[Exercise requirements] Every line below between the one holding "A: The elastic constant C44 is 20.36" and the one holding "A: The γ_surf is 0.71 J/m2.", inclusive, should be copied exactly, and no other line.

[Given data]
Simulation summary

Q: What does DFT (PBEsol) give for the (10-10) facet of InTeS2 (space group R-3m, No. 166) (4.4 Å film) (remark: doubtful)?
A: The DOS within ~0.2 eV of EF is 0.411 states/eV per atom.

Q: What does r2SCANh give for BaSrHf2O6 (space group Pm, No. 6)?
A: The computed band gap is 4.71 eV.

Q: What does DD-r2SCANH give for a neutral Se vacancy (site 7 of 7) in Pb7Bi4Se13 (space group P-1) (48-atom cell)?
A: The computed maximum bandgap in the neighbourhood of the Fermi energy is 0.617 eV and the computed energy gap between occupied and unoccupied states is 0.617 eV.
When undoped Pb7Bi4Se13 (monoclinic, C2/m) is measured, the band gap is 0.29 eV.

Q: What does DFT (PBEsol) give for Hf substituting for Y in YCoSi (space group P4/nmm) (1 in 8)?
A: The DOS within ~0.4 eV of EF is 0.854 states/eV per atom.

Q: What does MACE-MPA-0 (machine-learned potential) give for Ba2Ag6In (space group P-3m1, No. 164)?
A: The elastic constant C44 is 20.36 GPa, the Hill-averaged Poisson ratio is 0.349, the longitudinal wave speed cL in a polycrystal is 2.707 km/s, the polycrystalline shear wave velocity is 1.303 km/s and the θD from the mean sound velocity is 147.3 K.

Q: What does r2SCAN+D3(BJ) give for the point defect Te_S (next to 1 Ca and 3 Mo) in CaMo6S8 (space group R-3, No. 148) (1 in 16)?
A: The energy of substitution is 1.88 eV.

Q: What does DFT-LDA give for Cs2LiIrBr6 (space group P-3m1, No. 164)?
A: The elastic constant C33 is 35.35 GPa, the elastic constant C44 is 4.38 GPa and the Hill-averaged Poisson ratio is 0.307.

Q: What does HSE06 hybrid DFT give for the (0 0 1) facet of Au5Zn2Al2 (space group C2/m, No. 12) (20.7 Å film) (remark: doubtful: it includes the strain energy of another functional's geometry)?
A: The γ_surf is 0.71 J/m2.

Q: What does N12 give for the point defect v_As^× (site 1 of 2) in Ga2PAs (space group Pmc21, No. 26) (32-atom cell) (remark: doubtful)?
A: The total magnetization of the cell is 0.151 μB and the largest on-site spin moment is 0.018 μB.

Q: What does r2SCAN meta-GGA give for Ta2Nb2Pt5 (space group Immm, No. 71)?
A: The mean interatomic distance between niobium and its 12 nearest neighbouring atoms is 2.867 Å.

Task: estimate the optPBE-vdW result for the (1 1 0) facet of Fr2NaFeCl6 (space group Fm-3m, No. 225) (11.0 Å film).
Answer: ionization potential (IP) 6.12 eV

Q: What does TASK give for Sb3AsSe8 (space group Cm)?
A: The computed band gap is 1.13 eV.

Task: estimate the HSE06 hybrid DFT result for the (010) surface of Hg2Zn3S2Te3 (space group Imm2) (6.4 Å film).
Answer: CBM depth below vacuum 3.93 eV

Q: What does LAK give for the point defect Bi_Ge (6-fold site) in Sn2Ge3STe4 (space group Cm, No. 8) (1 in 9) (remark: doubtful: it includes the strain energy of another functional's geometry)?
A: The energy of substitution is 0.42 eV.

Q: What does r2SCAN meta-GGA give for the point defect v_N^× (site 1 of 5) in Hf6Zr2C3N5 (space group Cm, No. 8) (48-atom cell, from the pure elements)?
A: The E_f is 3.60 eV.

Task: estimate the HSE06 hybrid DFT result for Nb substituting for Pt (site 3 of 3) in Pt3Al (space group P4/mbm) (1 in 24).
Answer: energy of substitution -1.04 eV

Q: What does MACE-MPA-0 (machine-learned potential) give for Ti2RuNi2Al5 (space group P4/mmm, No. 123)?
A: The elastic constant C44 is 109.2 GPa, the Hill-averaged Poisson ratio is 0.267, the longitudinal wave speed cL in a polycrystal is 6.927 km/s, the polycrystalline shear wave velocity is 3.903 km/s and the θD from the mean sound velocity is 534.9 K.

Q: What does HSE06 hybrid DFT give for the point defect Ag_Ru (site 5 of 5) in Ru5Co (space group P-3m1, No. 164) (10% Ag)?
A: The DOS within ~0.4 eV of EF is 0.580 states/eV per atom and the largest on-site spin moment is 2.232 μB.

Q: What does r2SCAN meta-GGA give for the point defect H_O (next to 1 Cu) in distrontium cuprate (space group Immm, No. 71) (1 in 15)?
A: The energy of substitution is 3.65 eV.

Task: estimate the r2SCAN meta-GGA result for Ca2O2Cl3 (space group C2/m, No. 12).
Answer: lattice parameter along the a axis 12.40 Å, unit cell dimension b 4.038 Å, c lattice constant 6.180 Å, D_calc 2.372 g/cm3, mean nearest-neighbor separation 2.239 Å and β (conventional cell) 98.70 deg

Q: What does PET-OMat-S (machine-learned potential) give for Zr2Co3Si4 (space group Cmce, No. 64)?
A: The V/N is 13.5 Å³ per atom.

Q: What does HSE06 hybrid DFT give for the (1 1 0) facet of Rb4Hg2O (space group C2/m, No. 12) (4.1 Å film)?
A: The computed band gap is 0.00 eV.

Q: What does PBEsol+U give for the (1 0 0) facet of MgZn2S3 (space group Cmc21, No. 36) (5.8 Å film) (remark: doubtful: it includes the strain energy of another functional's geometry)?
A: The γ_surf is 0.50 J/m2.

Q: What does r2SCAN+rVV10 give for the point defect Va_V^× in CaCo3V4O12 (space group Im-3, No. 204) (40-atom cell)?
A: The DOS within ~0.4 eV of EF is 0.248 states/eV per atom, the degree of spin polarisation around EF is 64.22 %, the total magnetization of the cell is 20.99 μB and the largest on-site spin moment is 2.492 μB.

==

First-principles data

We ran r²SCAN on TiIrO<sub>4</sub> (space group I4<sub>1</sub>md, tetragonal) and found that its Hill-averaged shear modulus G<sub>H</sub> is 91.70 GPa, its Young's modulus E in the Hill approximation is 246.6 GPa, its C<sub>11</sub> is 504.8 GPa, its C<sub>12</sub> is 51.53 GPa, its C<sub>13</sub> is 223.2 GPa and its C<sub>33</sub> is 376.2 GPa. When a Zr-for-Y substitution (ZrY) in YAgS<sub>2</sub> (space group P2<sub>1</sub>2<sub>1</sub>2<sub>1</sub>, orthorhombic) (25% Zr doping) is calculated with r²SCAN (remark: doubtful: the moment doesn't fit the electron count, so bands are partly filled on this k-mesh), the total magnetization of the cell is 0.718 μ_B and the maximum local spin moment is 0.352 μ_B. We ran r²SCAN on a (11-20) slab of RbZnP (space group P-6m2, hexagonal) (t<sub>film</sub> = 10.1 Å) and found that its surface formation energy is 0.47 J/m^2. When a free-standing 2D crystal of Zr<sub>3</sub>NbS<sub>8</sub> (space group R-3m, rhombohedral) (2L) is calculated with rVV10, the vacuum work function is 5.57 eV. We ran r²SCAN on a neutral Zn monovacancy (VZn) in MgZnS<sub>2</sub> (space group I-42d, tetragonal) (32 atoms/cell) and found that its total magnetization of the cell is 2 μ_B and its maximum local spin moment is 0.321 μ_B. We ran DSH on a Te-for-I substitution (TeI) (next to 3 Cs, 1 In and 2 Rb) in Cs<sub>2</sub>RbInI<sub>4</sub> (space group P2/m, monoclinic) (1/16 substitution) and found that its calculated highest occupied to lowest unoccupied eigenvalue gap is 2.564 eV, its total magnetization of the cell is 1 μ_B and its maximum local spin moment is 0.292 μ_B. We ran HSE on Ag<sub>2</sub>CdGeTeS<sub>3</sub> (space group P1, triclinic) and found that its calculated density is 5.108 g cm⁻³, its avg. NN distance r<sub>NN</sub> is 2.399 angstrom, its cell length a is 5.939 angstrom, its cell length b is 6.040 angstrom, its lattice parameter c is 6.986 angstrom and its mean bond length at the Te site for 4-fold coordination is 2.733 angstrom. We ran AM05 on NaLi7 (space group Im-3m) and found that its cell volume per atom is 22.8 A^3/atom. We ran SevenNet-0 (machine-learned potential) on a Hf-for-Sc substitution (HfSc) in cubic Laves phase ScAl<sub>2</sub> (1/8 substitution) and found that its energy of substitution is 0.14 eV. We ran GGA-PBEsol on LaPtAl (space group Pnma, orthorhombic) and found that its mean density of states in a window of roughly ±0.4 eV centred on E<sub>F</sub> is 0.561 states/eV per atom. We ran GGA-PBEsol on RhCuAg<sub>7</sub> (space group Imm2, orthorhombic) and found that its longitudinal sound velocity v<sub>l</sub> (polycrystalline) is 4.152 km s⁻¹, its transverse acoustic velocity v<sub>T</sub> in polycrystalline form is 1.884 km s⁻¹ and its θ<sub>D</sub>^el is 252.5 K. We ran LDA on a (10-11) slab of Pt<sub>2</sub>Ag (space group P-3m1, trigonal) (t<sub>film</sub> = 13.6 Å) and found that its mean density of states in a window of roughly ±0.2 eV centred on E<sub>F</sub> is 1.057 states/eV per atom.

[Answer to this problem]
A: The elastic constant C44 is 20.36 GPa, the Hill-averaged Poisson ratio is 0.349, the longitudinal wave speed cL in a polycrystal is 2.707 km/s, the polycrystalline shear wave velocity is 1.303 km/s and the θD from the mean sound velocity is 147.3 K.

Q: What does r2SCAN+D3(BJ) give for the point defect Te_S (next to 1 Ca and 3 Mo) in CaMo6S8 (space group R-3, No. 148) (1 in 16)?
A: The energy of substitution is 1.88 eV.

Q: What does DFT-LDA give for Cs2LiIrBr6 (space group P-3m1, No. 164)?
A: The elastic constant C33 is 35.35 GPa, the elastic constant C44 is 4.38 GPa and the Hill-averaged Poisson ratio is 0.307.

Q: What does HSE06 hybrid DFT give for the (0 0 1) facet of Au5Zn2Al2 (space group C2/m, No. 12) (20.7 Å film) (remark: doubtful: it includes the strain energy of another functional's geometry)?
A: The γ_surf is 0.71 J/m2.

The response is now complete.